§ What to produce
Identify all lines below that hold "strained" and collect them.

§ Extracted data
════

Calculated properties

| Formula | Space group | System | Functional | Result |
|---|---|---|---|---|
| wurtzite SiGe | P63mc | - | AFQMC | atomisation energy per atom 4.382 eV atom⁻¹ |
| TiGaSi (titanium gallium silicide) | Cmcm | +2.4% biaxial strain parallel to (001), zero out-of-plane strain | hybrid DFT (HSE06) | near-Fermi-level density of states (DOS, window half-width ≈ 0.2 eV) 0.360 states/eV per atom; strain energy per atom 14.93 meV atom⁻¹; mean in-plane normal stress in the tension-positive convention 6.410 GPa |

{"formula": "PtAgIrAu3 intermetallic", "sg": "P4mm, tetragonal", "xc": "WC", "remark": "doubtful: it includes the strain energy of another functional's geometry", "ΔH_mix relative to PtAg2Au3 (P4mm) and PtIr2Au3 (P4mm) [meV atom⁻¹]": 73.86}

Mo2SSe3, sheet, -0.8% biaxial strain in its plane | DFT-LDA (remark: doubtful) | conduction-band effective mass 0.64 m0
HfZr3O8 (I-42m, tetragonal), biaxially strained by -1.5% in the (110) plane | DFT (PBEsol) | conduction-band effective mass 0.76 m0
ScGaAl2N4 (Pm, monoclinic), biaxially strained by +0.8% in the (001) plane | DFT-LDA | conduction-band effective mass 0.31 m0
SrSc2B2O7 (R32, rhombohedral), at the lattice parameters of BaSc2B2O7 | r²SCAN+rVV10 | conduction-band effective mass 0.62 m0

════

§ Answer space
HfZr3O8 (I-42m, tetragonal), biaxially strained by -1.5% in the (110) plane | DFT (PBEsol) | conduction-band effective mass 0.76 m0
ScGaAl2N4 (Pm, monoclinic), biaxially strained by +0.8% in the (001) plane | DFT-LDA | conduction-band effective mass 0.31 m0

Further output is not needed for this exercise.